Aim of the exercise —
Take the line with "We ran ML-r2SCAN on tetragonal" and every line after it in the data. Transcribe them exactly, through the last.

Records for processing —
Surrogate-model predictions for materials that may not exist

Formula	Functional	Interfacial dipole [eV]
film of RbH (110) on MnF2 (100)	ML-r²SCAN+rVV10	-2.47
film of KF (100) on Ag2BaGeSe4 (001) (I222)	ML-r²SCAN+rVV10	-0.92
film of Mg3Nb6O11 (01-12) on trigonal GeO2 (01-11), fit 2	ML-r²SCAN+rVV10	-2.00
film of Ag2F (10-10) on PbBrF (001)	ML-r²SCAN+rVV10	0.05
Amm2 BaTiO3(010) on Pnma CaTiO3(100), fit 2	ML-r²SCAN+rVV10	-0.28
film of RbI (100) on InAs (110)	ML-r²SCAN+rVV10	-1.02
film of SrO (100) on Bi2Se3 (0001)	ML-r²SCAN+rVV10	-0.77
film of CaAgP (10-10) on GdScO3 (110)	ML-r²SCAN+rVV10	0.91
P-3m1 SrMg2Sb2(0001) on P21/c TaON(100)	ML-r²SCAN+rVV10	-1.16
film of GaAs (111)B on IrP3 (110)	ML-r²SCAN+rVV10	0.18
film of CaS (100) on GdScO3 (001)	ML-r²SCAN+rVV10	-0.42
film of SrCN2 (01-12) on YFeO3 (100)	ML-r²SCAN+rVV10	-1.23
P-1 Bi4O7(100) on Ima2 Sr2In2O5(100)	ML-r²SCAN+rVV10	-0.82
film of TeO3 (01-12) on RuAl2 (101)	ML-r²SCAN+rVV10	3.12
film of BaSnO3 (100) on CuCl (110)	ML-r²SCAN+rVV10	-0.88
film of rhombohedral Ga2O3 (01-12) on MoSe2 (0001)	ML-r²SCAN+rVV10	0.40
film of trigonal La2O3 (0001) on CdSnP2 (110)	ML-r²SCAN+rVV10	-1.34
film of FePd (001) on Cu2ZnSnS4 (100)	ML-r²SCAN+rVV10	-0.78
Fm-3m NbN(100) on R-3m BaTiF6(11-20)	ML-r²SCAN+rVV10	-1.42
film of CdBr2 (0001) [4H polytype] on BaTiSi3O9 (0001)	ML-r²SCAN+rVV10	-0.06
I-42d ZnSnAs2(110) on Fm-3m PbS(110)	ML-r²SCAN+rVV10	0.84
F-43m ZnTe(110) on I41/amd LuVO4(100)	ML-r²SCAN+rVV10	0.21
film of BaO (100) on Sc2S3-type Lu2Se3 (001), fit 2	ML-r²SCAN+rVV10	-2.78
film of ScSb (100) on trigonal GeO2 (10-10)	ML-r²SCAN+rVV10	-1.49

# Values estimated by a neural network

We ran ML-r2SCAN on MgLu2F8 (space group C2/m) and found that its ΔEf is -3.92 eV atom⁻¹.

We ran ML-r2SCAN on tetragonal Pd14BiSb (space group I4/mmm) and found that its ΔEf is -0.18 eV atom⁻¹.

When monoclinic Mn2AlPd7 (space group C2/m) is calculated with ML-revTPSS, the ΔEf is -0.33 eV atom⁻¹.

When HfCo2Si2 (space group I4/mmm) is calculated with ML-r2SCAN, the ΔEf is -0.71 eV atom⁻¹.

Written solution —
We ran ML-r2SCAN on tetragonal Pd14BiSb (space group I4/mmm) and found that its ΔEf is -0.18 eV atom⁻¹.

When monoclinic Mn2AlPd7 (space group C2/m) is calculated with ML-revTPSS, the ΔEf is -0.33 eV atom⁻¹.

When HfCo2Si2 (space group I4/mmm) is calculated with ML-r2SCAN, the ΔEf is -0.71 eV atom⁻¹.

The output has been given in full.